Begin with the line containing "r2SCAN run on Na2SrP4O12" and reproduce it and all later lines exactly, through the last line of the records. Add nothing else.

• **Saved data entries**:
● ● ● ●

r2SCAN+U run on K2MnV2O7 (space group P-42_1m, #113) finished: magnetic moment per atom = 0.00 Bohr magnetons per atom
r2SCAN+SOC run on K2AgNbS4 (space group Fddd, #70), electron carriers finished: peak thermoelectric power factor per relaxation time at 300 K = 13 ×10¹⁰ W/(m K² s), peak thermoelectric power factor per relaxation time at 600 K = 15 ×10¹⁰ W/(m K² s), peak thermoelectric power factor per relaxation time at 900 K = 16 ×10¹⁰ W/(m K² s)
r2SCAN+U and r2SCAN+U+rVV10 run on TiGe2F8 (space group C2/m, #12) (remark: has imaginary modes) finished: high-frequency dielectric constant = 3.01, refractive index (RI) = 1.73, optical anisotropy Δn = 0.150, normal-incidence reflectance below the band gap = 0.072, electronic polarizability = 15.0 Å³ per formula unit, highest polar longitudinal optical phonon frequency = 669 cm^-1
r2SCAN run on tetragonal yttrium phosphate, at 600 kelvin finished: a-axis lattice thermal conductivity = 7.1 W m⁻¹ K⁻¹, κ_L along b = 7.1 W m⁻¹ K⁻¹, lattice thermal conductivity along the c axis = 11 W m⁻¹ K⁻¹
r2SCAN+SOC run on K2CuAs (space group Cmcm, #63) (remark: The undoped crystal's own electrons and holes change the coefficient by 10 μV/K or more up to 10¹⁸ per cm³ at 900 K, and the second set's often at heavier doping and lower temperature too. Those values hang on the gap, and on giving electrons and holes the same relaxation time. r2SCAN usually makes a gap too narrow. HSE06 gives these bands a gap of 1.87 eV) finished: intrinsic thermopower at 900 K with a scattering rate proportional to the density of states = -760 μV K⁻¹
PBEsol+SOC run on LaIrGe (space group I4_1md, #109) finished: (1/ρ)(dρ/dT) at 300 K = 0.34 % per K, volume resistivity at 77 K = 24 μΩ-cm, ρ_wire (8 nm, 300 K, best of three axes) = 120 μΩ-cm, current-weighted carrier mean free path ℓ (300 K) = 3.1 nm, Drude lifetime τ_D at T = 300 K = 8.3 fs, κ_el at 300 K from the Wiedemann–Franz relation = 6.4 W m⁻¹ K⁻¹
r2SCAN run on PbCl2-type thorium disulfide (space group Pnma, #62) finished: ΔH_f = -2.30 eV atom⁻¹ [lab value: formation enthalpy -149.3 kcal/mol (298 K, emf)]
r2SCAN run on α-Zr (space group P63/mmc) finished: average linear thermal expansion coefficient at 1000 K = 6.5 10⁻⁶/K, average linear thermal expansion coefficient at 1300 K = 6.6 10⁻⁶/K
r2SCAN run on ZnAlON (space group Pca2_1, #29), at 300 kelvin finished: a-axis κ_ph within one 100 nm crystallite = 8.9 W m⁻¹ K⁻¹, phonon thermal conductivity in the b direction inside one 100 nm grain = 8.0 W m⁻¹ K⁻¹, lattice thermal conductivity κ_L of an individual 100 nm crystallite along the c axis = 12 W m⁻¹ K⁻¹
r2SCAN+SOC run on BaSr3Ti4O12 (space group P4/mmm, #123), electron carriers finished: thermoelectric power at 900 K and a carrier density of 1e+18 cm⁻³ = -757 μV K⁻¹, thermoelectric power at 900 K and a carrier density of 1e+19 cm⁻³ = -559 μV K⁻¹, thermoelectric power at 900 K and a carrier density of 1e+20 cm⁻³ = -362 μV K⁻¹, thermoelectric power at 900 K and a carrier density of 1e+21 cm⁻³ = -172 μV K⁻¹
r2SCAN run on TiO(IO3)2 (space group Cmc2_1, #36) finished: refractive index for light polarized along the a axis = 1.985, refractive index n_b (E ∥ b) = 2.127, index of refraction for c-polarized light = 2.296
r2SCAN run on Ba2WMoO8 (space group I-4, #82) finished: high-frequency dielectric constant = 3.32, ionic part of the relative permittivity = 5.73, refractive index (RI) = 1.82, optical anisotropy Δn = 0.003, normal-incidence reflectance below the band gap = 0.085, electronic polarizability = 21.0 Å³ per formula unit
r2SCAN+SOC run on Y2GeNbN5 (space group Cmc21), holes (remark: The undoped crystal's own electrons and holes change the coefficient by 10 μV/K or more up to 10¹⁸ per cm³ at 600 K and up to 10¹⁹ at 900 K, and the second set's often at heavier doping and lower temperature too. Those values, of which some even have their sign reversed, hang on the gap, and on giving electrons and holes the same relaxation time. r2SCAN usually makes a gap too narrow. HSE06 gives these bands a gap of 1.09 eV) finished: peak thermoelectric power factor per relaxation time at 300 K = 5.9 ×10¹⁰ W/(m K² s), peak thermoelectric power factor per relaxation time at 600 K = 16 ×10¹⁰ W/(m K² s), peak thermoelectric power factor per relaxation time at 900 K = 26 ×10¹⁰ W/(m K² s)
r2SCAN run on Na2SrP4O12 (space group P4/nbm, #125) finished: shortest P–O bond length = 1.48 Å, shortest Na–O bond length = 2.32 Å, shortest Sr–O bond length = 2.57 Å
r2SCAN run on lithium peroxide (space group Pnma, #62) finished: vibrational Helmholtz energy A_vib at 50 K = 74 meV atom⁻¹, vibrational Helmholtz energy A_vib at 100 K = 74 meV atom⁻¹, vibrational Helmholtz energy A_vib at 200 K = 68 meV atom⁻¹, vibrational Helmholtz energy A_vib at 298 K = 56 meV atom⁻¹, vibrational Helmholtz energy A_vib at 600 K = -16 meV atom⁻¹, vibrational Helmholtz energy A_vib at 1000 K = -165 meV atom⁻¹
r2SCAN+U and HSE06 run on LiFePO4 (space group Cmcm) finished: high-frequency dielectric constant = 2.97, ionic part of the relative permittivity = 5.91, refractive index (RI) = 1.72, optical anisotropy Δn = 0.026, normal-incidence reflectance below the band gap = 0.071, electronic polarizability = 6.72 Å³ per formula unit [lab value: LiFePO4 (triphylite, Pnma): refractive index 1.7 (at 589 nm, greatest principal value), size of the birefringence 0.008]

● ● ● ●

• **Result**:
r2SCAN run on Na2SrP4O12 (space group P4/nbm, #125) finished: shortest P–O bond length = 1.48 Å, shortest Na–O bond length = 2.32 Å, shortest Sr–O bond length = 2.57 Å
r2SCAN run on lithium peroxide (space group Pnma, #62) finished: vibrational Helmholtz energy A_vib at 50 K = 74 meV atom⁻¹, vibrational Helmholtz energy A_vib at 100 K = 74 meV atom⁻¹, vibrational Helmholtz energy A_vib at 200 K = 68 meV atom⁻¹, vibrational Helmholtz energy A_vib at 298 K = 56 meV atom⁻¹, vibrational Helmholtz energy A_vib at 600 K = -16 meV atom⁻¹, vibrational Helmholtz energy A_vib at 1000 K = -165 meV atom⁻¹
r2SCAN+U and HSE06 run on LiFePO4 (space group Cmcm) finished: high-frequency dielectric constant = 2.97, ionic part of the relative permittivity = 5.91, refractive index (RI) = 1.72, optical anisotropy Δn = 0.026, normal-incidence reflectance below the band gap = 0.071, electronic polarizability = 6.72 Å³ per formula unit [lab value: LiFePO4 (triphylite, Pnma): refractive index 1.7 (at 589 nm, greatest principal value), size of the birefringence 0.008]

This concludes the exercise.